### EXERCISE BRIEF
The entries below are to be copied exactly, with nothing left out.

SUPPLIED DATA below:

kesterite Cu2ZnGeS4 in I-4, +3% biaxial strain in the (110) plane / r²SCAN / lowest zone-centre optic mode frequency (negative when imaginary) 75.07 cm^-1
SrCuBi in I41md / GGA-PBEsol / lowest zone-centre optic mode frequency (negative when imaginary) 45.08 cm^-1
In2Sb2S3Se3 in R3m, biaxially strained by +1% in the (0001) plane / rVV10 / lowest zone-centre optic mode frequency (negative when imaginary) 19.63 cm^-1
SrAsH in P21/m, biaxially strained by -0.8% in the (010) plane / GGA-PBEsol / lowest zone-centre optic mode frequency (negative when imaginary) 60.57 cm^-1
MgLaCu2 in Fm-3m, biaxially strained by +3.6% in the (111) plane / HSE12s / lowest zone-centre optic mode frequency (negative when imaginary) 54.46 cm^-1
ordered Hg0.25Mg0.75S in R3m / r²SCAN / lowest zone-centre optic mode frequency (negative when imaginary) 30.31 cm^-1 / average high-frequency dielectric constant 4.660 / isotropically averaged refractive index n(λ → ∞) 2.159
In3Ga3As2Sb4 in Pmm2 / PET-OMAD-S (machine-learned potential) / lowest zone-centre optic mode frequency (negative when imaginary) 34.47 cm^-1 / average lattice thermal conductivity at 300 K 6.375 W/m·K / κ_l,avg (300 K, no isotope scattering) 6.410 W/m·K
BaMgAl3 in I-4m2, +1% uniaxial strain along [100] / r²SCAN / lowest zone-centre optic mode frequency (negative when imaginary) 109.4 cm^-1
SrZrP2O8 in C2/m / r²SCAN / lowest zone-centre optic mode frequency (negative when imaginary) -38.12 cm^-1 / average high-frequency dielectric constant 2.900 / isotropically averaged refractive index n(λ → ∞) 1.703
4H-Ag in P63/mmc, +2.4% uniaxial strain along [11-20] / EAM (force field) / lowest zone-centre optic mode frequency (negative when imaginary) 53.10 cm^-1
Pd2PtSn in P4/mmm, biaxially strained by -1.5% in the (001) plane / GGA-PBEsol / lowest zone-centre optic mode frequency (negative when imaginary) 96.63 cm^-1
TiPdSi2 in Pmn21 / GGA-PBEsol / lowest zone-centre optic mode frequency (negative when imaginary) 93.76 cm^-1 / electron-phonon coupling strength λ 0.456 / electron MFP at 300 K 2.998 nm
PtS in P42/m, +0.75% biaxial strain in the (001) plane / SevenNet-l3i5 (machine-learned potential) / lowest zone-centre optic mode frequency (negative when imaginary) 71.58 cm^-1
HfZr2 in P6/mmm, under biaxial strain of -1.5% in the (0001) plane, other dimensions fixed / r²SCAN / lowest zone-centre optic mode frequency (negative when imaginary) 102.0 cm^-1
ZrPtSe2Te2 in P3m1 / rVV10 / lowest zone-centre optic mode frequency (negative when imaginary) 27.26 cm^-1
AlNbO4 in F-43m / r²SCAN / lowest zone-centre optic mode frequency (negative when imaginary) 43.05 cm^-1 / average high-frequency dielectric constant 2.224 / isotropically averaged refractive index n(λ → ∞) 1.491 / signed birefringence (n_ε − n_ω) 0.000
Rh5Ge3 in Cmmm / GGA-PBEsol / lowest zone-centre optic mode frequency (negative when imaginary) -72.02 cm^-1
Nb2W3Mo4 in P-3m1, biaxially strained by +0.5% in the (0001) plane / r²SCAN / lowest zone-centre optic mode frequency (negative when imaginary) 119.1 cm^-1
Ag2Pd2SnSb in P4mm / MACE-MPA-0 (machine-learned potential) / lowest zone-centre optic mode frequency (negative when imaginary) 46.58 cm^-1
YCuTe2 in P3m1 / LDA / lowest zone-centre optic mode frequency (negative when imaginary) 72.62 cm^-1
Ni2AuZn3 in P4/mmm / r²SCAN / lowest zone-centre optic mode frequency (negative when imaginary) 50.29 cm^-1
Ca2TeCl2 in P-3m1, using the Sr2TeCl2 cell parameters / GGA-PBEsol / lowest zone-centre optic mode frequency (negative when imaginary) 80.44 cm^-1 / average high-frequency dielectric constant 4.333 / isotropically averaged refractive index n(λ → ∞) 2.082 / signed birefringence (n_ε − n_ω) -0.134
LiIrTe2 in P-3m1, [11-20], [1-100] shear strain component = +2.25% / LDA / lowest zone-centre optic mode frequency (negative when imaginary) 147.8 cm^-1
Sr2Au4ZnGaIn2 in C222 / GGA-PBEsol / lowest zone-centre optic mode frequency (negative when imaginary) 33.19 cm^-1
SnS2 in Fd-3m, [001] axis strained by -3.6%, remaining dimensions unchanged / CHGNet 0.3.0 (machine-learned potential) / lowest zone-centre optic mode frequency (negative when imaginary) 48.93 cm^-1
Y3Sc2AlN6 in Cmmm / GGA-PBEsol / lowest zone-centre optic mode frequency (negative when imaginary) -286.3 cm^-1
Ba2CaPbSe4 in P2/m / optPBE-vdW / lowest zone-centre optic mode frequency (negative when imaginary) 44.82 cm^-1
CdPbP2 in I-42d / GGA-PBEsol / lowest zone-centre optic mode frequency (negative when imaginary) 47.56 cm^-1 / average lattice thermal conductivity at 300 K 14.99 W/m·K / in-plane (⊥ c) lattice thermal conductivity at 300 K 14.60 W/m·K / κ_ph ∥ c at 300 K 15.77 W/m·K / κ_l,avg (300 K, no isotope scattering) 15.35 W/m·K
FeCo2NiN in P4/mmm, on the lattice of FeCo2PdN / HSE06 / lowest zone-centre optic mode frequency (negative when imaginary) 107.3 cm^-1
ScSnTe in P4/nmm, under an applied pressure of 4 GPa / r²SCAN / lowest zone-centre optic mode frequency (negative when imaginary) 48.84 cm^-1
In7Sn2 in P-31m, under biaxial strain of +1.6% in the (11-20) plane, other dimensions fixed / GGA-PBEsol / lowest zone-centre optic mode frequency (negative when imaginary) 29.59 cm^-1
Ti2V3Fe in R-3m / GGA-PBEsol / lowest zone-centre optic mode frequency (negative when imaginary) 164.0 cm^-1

End of SUPPLIED DATA.

### TASK RESPONSE
kesterite Cu2ZnGeS4 in I-4, +3% biaxial strain in the (110) plane / r²SCAN / lowest zone-centre optic mode frequency (negative when imaginary) 75.07 cm^-1
SrCuBi in I41md / GGA-PBEsol / lowest zone-centre optic mode frequency (negative when imaginary) 45.08 cm^-1
In2Sb2S3Se3 in R3m, biaxially strained by +1% in the (0001) plane / rVV10 / lowest zone-centre optic mode frequency (negative when imaginary) 19.63 cm^-1
SrAsH in P21/m, biaxially strained by -0.8% in the (010) plane / GGA-PBEsol / lowest zone-centre optic mode frequency (negative when imaginary) 60.57 cm^-1
MgLaCu2 in Fm-3m, biaxially strained by +3.6% in the (111) plane / HSE12s / lowest zone-centre optic mode frequency (negative when imaginary) 54.46 cm^-1
ordered Hg0.25Mg0.75S in R3m / r²SCAN / lowest zone-centre optic mode frequency (negative when imaginary) 30.31 cm^-1 / average high-frequency dielectric constant 4.660 / isotropically averaged refractive index n(λ → ∞) 2.159
In3Ga3As2Sb4 in Pmm2 / PET-OMAD-S (machine-learned potential) / lowest zone-centre optic mode frequency (negative when imaginary) 34.47 cm^-1 / average lattice thermal conductivity at 300 K 6.375 W/m·K / κ_l,avg (300 K, no isotope scattering) 6.410 W/m·K
BaMgAl3 in I-4m2, +1% uniaxial strain along [100] / r²SCAN / lowest zone-centre optic mode frequency (negative when imaginary) 109.4 cm^-1
SrZrP2O8 in C2/m / r²SCAN / lowest zone-centre optic mode frequency (negative when imaginary) -38.12 cm^-1 / average high-frequency dielectric constant 2.900 / isotropically averaged refractive index n(λ → ∞) 1.703
4H-Ag in P63/mmc, +2.4% uniaxial strain along [11-20] / EAM (force field) / lowest zone-centre optic mode frequency (negative when imaginary) 53.10 cm^-1
Pd2PtSn in P4/mmm, biaxially strained by -1.5% in the (001) plane / GGA-PBEsol / lowest zone-centre optic mode frequency (negative when imaginary) 96.63 cm^-1
TiPdSi2 in Pmn21 / GGA-PBEsol / lowest zone-centre optic mode frequency (negative when imaginary) 93.76 cm^-1 / electron-phonon coupling strength λ 0.456 / electron MFP at 300 K 2.998 nm
PtS in P42/m, +0.75% biaxial strain in the (001) plane / SevenNet-l3i5 (machine-learned potential) / lowest zone-centre optic mode frequency (negative when imaginary) 71.58 cm^-1
HfZr2 in P6/mmm, under biaxial strain of -1.5% in the (0001) plane, other dimensions fixed / r²SCAN / lowest zone-centre optic mode frequency (negative when imaginary) 102.0 cm^-1
ZrPtSe2Te2 in P3m1 / rVV10 / lowest zone-centre optic mode frequency (negative when imaginary) 27.26 cm^-1
AlNbO4 in F-43m / r²SCAN / lowest zone-centre optic mode frequency (negative when imaginary) 43.05 cm^-1 / average high-frequency dielectric constant 2.224 / isotropically averaged refractive index n(λ → ∞) 1.491 / signed birefringence (n_ε − n_ω) 0.000
Rh5Ge3 in Cmmm / GGA-PBEsol / lowest zone-centre optic mode frequency (negative when imaginary) -72.02 cm^-1
Nb2W3Mo4 in P-3m1, biaxially strained by +0.5% in the (0001) plane / r²SCAN / lowest zone-centre optic mode frequency (negative when imaginary) 119.1 cm^-1
Ag2Pd2SnSb in P4mm / MACE-MPA-0 (machine-learned potential) / lowest zone-centre optic mode frequency (negative when imaginary) 46.58 cm^-1
YCuTe2 in P3m1 / LDA / lowest zone-centre optic mode frequency (negative when imaginary) 72.62 cm^-1
Ni2AuZn3 in P4/mmm / r²SCAN / lowest zone-centre optic mode frequency (negative when imaginary) 50.29 cm^-1
Ca2TeCl2 in P-3m1, using the Sr2TeCl2 cell parameters / GGA-PBEsol / lowest zone-centre optic mode frequency (negative when imaginary) 80.44 cm^-1 / average high-frequency dielectric constant 4.333 / isotropically averaged refractive index n(λ → ∞) 2.082 / signed birefringence (n_ε − n_ω) -0.134
LiIrTe2 in P-3m1, [11-20], [1-100] shear strain component = +2.25% / LDA / lowest zone-centre optic mode frequency (negative when imaginary) 147.8 cm^-1
Sr2Au4ZnGaIn2 in C222 / GGA-PBEsol / lowest zone-centre optic mode frequency (negative when imaginary) 33.19 cm^-1
SnS2 in Fd-3m, [001] axis strained by -3.6%, remaining dimensions unchanged / CHGNet 0.3.0 (machine-learned potential) / lowest zone-centre optic mode frequency (negative when imaginary) 48.93 cm^-1
Y3Sc2AlN6 in Cmmm / GGA-PBEsol / lowest zone-centre optic mode frequency (negative when imaginary) -286.3 cm^-1
Ba2CaPbSe4 in P2/m / optPBE-vdW / lowest zone-centre optic mode frequency (negative when imaginary) 44.82 cm^-1
CdPbP2 in I-42d / GGA-PBEsol / lowest zone-centre optic mode frequency (negative when imaginary) 47.56 cm^-1 / average lattice thermal conductivity at 300 K 14.99 W/m·K / in-plane (⊥ c) lattice thermal conductivity at 300 K 14.60 W/m·K / κ_ph ∥ c at 300 K 15.77 W/m·K / κ_l,avg (300 K, no isotope scattering) 15.35 W/m·K
FeCo2NiN in P4/mmm, on the lattice of FeCo2PdN / HSE06 / lowest zone-centre optic mode frequency (negative when imaginary) 107.3 cm^-1
ScSnTe in P4/nmm, under an applied pressure of 4 GPa / r²SCAN / lowest zone-centre optic mode frequency (negative when imaginary) 48.84 cm^-1
In7Sn2 in P-31m, under biaxial strain of +1.6% in the (11-20) plane, other dimensions fixed / GGA-PBEsol / lowest zone-centre optic mode frequency (negative when imaginary) 29.59 cm^-1
Ti2V3Fe in R-3m / GGA-PBEsol / lowest zone-centre optic mode frequency (negative when imaginary) 164.0 cm^-1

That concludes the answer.